- **Exercise aim**
What is needed is an exact copy of all the records, written out in full.

- **Data for this task**
Crystal  Symmetry  System  Method  Remark  Result
Cs2TeCl4Br2  I4/mmm, no. 139  -  SCAN  -  orientationally averaged effective hole mass (harmonic average) 1.437 mₑ
Hf2Zr2S5Se3  Pm, no. 6  sheared by +3% between the [100] and [010] axes  DFT (LDA)  -  orientationally averaged effective hole mass (harmonic average) 0.256 mₑ
mercurous azide  P21/c, no. 14  under 2 GPa  r2SCAN+D3(BJ)  -  orientationally averaged effective hole mass (harmonic average) 0.654 mₑ
Cd5HgS3Te3  Cm, no. 8  -  AM05+U  doubtful: the gap is so narrow that the bands may be inverted  orientationally averaged effective hole mass (harmonic average) 0.114 mₑ
Ag3AsO3  R3c, no. 161  (0001)-plane biaxial strain: +1.5%  AM05  -  orientationally averaged effective hole mass (harmonic average) 1.066 mₑ
calcium carbide  I4/mmm, no. 139  ε_biax = -3.6% in the (110) plane, all other strains zero  GLLB-SC  -  orientationally averaged effective hole mass (harmonic average) 2.081 mₑ
Sr4PBiO  I4mm, no. 107  -  DFT-PBEsol  doubtful  orientationally averaged effective hole mass (harmonic average) 0.276 mₑ
POF  P21  -  r2SCAN+D3(BJ)  doubtful  orientationally averaged effective hole mass (harmonic average) 1.055 mₑ
Na2ZnSnSe4  I-42m, no. 121  under 1 GPa  WC  -  orientationally averaged effective hole mass (harmonic average) 0.557 mₑ
CsKIn2F6  R3, no. 146  (10-10)-plane biaxial strain: +2.4%  DFT (LDA)  doubtful  orientationally averaged effective hole mass (harmonic average) 1.619 mₑ
H5NCl2  Imm2, no. 44  sheared by +3.6% between the [010] and [001] axes  r2SCAN+D3(BJ)  doubtful  orientationally averaged effective hole mass (harmonic average) 1.723 mₑ
Mo2W2S7Te  P3m1, no. 156  uniaxial ε_[11-20] = +1.6%, ε⊥ = 0  GFN1-xTB (tight binding)  doubtful  orientationally averaged effective hole mass (harmonic average) 0.941 mₑ
InAlB2P4  I-42m, no. 121  -  DFT-PBEsol  -  orientationally averaged effective hole mass (harmonic average) 0.271 mₑ; isotropic shear modulus μ (Hill approximation) 65.52 GPa; E_VRH 163.5 GPa; elastic modulus C11 154.8 GPa; elastic modulus C12 80.16 GPa
PbI2  -  sheet  DFT-r2SCAN  -  orientationally averaged effective hole mass (harmonic average) 1.280 mₑ
CsGaTe2  Ama2, no. 40  sheared by +1.5% between the [100] and [001] axes  HLE17  doubtful  orientationally averaged effective hole mass (harmonic average) 1.322 mₑ
Al2OTe2  Imm2  -  DFT-PBEsol  -  orientationally averaged effective hole mass (harmonic average) 1.133 mₑ; isotropic shear modulus μ (Hill approximation) 13.64 GPa; E_VRH 32.04 GPa; Poisson's ratio from the Hill-averaged bulk and shear moduli 0.174; polycrystalline P-wave velocity 2.970 km/s
BaSrZr2As4O16  C2/m, no. 12  sheared by +2.4% between the [010] and [001] axes  DFT-PBEsol  doubtful: the differences between the cells may be largely numerical noise or rounding  orientationally averaged effective hole mass (harmonic average) 3.931 mₑ
C16H6Cl2N4  P21/c, no. 14  under 1 GPa  DFT-r2SCAN  doubtful: the cell may not be fully relaxed  orientationally averaged effective hole mass (harmonic average) 2.464 mₑ
C12H12S4  P21/c, no. 14  under 2 GPa  TASK  -  orientationally averaged effective hole mass (harmonic average) 0.721 mₑ
Ga2Al2NP3  Cm  +1% biaxial strain in the (100) plane  DFT (LDA)  -  orientationally averaged effective hole mass (harmonic average) 0.244 mₑ
CaNbVO6  Cm, no. 8  sheared by +4.5% between the [010] and [100] axes  r2SCAN+rVV10  doubtful  orientationally averaged effective hole mass (harmonic average) 3.603 mₑ
Mg2CdAs2O8  P-1, no. 2  fixed Mg2CuAs2O8 cell  DFT-r2SCAN  -  orientationally averaged effective hole mass (harmonic average) 2.628 mₑ
NaLi2InF6  R3  -  DFT-r2SCAN  doubtful  orientationally averaged effective hole mass (harmonic average) 6.106 mₑ
Ge2TeS3  C2, no. 5  ε_[010] = -0.5%, uniaxial  DFT-PBEsol  doubtful  orientationally averaged effective hole mass (harmonic average) 0.859 mₑ
monoclinic magnesium tungstate  -  -  SCAN  doubtful  orientationally averaged effective hole mass (harmonic average) 3.798 mₑ
CaGeSe2  Fd-3m  -  vdW-DF3-opt2  -  orientationally averaged effective hole mass (harmonic average) 1.004 mₑ; isotropic shear modulus μ (Hill approximation) 35.70 GPa; E_VRH 88.19 GPa; elastic modulus C11 139.4 GPa; elastic modulus C12 13.61 GPa
C10H8Br2Cl2P2Pt  P-1, no. 2  -  rVV10  doubtful  orientationally averaged effective hole mass (harmonic average) 3.228 mₑ
C30H18  P21/c, no. 14  under 6 GPa  r2SCAN+rVV10  doubtful  orientationally averaged effective hole mass (harmonic average) 0.757 mₑ
Ga2SnGeO7  Cm, no. 8  -  DFT-PBEsol  doubtful  orientationally averaged effective hole mass (harmonic average) 3.184 mₑ
CAl4I6O  R3m, no. 160  -  mBEEF  -  orientationally averaged effective hole mass (harmonic average) 0.928 mₑ
tantalum pentoxide  P-1, no. 2  -  r2SCAN+D3(BJ)  doubtful  orientationally averaged effective hole mass (harmonic average) 3.030 mₑ
chloroform  P63, no. 173  under 3 GPa  r2SCAN+D3(BJ)  doubtful  orientationally averaged effective hole mass (harmonic average) 2.947 mₑ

- **Exercise response**
Crystal  Symmetry  System  Method  Remark  Result
Cs2TeCl4Br2  I4/mmm, no. 139  -  SCAN  -  orientationally averaged effective hole mass (harmonic average) 1.437 mₑ
Hf2Zr2S5Se3  Pm, no. 6  sheared by +3% between the [100] and [010] axes  DFT (LDA)  -  orientationally averaged effective hole mass (harmonic average) 0.256 mₑ
mercurous azide  P21/c, no. 14  under 2 GPa  r2SCAN+D3(BJ)  -  orientationally averaged effective hole mass (harmonic average) 0.654 mₑ
Cd5HgS3Te3  Cm, no. 8  -  AM05+U  doubtful: the gap is so narrow that the bands may be inverted  orientationally averaged effective hole mass (harmonic average) 0.114 mₑ
Ag3AsO3  R3c, no. 161  (0001)-plane biaxial strain: +1.5%  AM05  -  orientationally averaged effective hole mass (harmonic average) 1.066 mₑ
calcium carbide  I4/mmm, no. 139  ε_biax = -3.6% in the (110) plane, all other strains zero  GLLB-SC  -  orientationally averaged effective hole mass (harmonic average) 2.081 mₑ
Sr4PBiO  I4mm, no. 107  -  DFT-PBEsol  doubtful  orientationally averaged effective hole mass (harmonic average) 0.276 mₑ
POF  P21  -  r2SCAN+D3(BJ)  doubtful  orientationally averaged effective hole mass (harmonic average) 1.055 mₑ
Na2ZnSnSe4  I-42m, no. 121  under 1 GPa  WC  -  orientationally averaged effective hole mass (harmonic average) 0.557 mₑ
CsKIn2F6  R3, no. 146  (10-10)-plane biaxial strain: +2.4%  DFT (LDA)  doubtful  orientationally averaged effective hole mass (harmonic average) 1.619 mₑ
H5NCl2  Imm2, no. 44  sheared by +3.6% between the [010] and [001] axes  r2SCAN+D3(BJ)  doubtful  orientationally averaged effective hole mass (harmonic average) 1.723 mₑ
Mo2W2S7Te  P3m1, no. 156  uniaxial ε_[11-20] = +1.6%, ε⊥ = 0  GFN1-xTB (tight binding)  doubtful  orientationally averaged effective hole mass (harmonic average) 0.941 mₑ
InAlB2P4  I-42m, no. 121  -  DFT-PBEsol  -  orientationally averaged effective hole mass (harmonic average) 0.271 mₑ; isotropic shear modulus μ (Hill approximation) 65.52 GPa; E_VRH 163.5 GPa; elastic modulus C11 154.8 GPa; elastic modulus C12 80.16 GPa
PbI2  -  sheet  DFT-r2SCAN  -  orientationally averaged effective hole mass (harmonic average) 1.280 mₑ
CsGaTe2  Ama2, no. 40  sheared by +1.5% between the [100] and [001] axes  HLE17  doubtful  orientationally averaged effective hole mass (harmonic average) 1.322 mₑ
Al2OTe2  Imm2  -  DFT-PBEsol  -  orientationally averaged effective hole mass (harmonic average) 1.133 mₑ; isotropic shear modulus μ (Hill approximation) 13.64 GPa; E_VRH 32.04 GPa; Poisson's ratio from the Hill-averaged bulk and shear moduli 0.174; polycrystalline P-wave velocity 2.970 km/s
BaSrZr2As4O16  C2/m, no. 12  sheared by +2.4% between the [010] and [001] axes  DFT-PBEsol  doubtful: the differences between the cells may be largely numerical noise or rounding  orientationally averaged effective hole mass (harmonic average) 3.931 mₑ
C16H6Cl2N4  P21/c, no. 14  under 1 GPa  DFT-r2SCAN  doubtful: the cell may not be fully relaxed  orientationally averaged effective hole mass (harmonic average) 2.464 mₑ
C12H12S4  P21/c, no. 14  under 2 GPa  TASK  -  orientationally averaged effective hole mass (harmonic average) 0.721 mₑ
Ga2Al2NP3  Cm  +1% biaxial strain in the (100) plane  DFT (LDA)  -  orientationally averaged effective hole mass (harmonic average) 0.244 mₑ
CaNbVO6  Cm, no. 8  sheared by +4.5% between the [010] and [100] axes  r2SCAN+rVV10  doubtful  orientationally averaged effective hole mass (harmonic average) 3.603 mₑ
Mg2CdAs2O8  P-1, no. 2  fixed Mg2CuAs2O8 cell  DFT-r2SCAN  -  orientationally averaged effective hole mass (harmonic average) 2.628 mₑ
NaLi2InF6  R3  -  DFT-r2SCAN  doubtful  orientationally averaged effective hole mass (harmonic average) 6.106 mₑ
Ge2TeS3  C2, no. 5  ε_[010] = -0.5%, uniaxial  DFT-PBEsol  doubtful  orientationally averaged effective hole mass (harmonic average) 0.859 mₑ
monoclinic magnesium tungstate  -  -  SCAN  doubtful  orientationally averaged effective hole mass (harmonic average) 3.798 mₑ
CaGeSe2  Fd-3m  -  vdW-DF3-opt2  -  orientationally averaged effective hole mass (harmonic average) 1.004 mₑ; isotropic shear modulus μ (Hill approximation) 35.70 GPa; E_VRH 88.19 GPa; elastic modulus C11 139.4 GPa; elastic modulus C12 13.61 GPa
C10H8Br2Cl2P2Pt  P-1, no. 2  -  rVV10  doubtful  orientationally averaged effective hole mass (harmonic average) 3.228 mₑ
C30H18  P21/c, no. 14  under 6 GPa  r2SCAN+rVV10  doubtful  orientationally averaged effective hole mass (harmonic average) 0.757 mₑ
Ga2SnGeO7  Cm, no. 8  -  DFT-PBEsol  doubtful  orientationally averaged effective hole mass (harmonic average) 3.184 mₑ
CAl4I6O  R3m, no. 160  -  mBEEF  -  orientationally averaged effective hole mass (harmonic average) 0.928 mₑ
tantalum pentoxide  P-1, no. 2  -  r2SCAN+D3(BJ)  doubtful  orientationally averaged effective hole mass (harmonic average) 3.030 mₑ
chloroform  P63, no. 173  under 3 GPa  r2SCAN+D3(BJ)  doubtful  orientationally averaged effective hole mass (harmonic average) 2.947 mₑ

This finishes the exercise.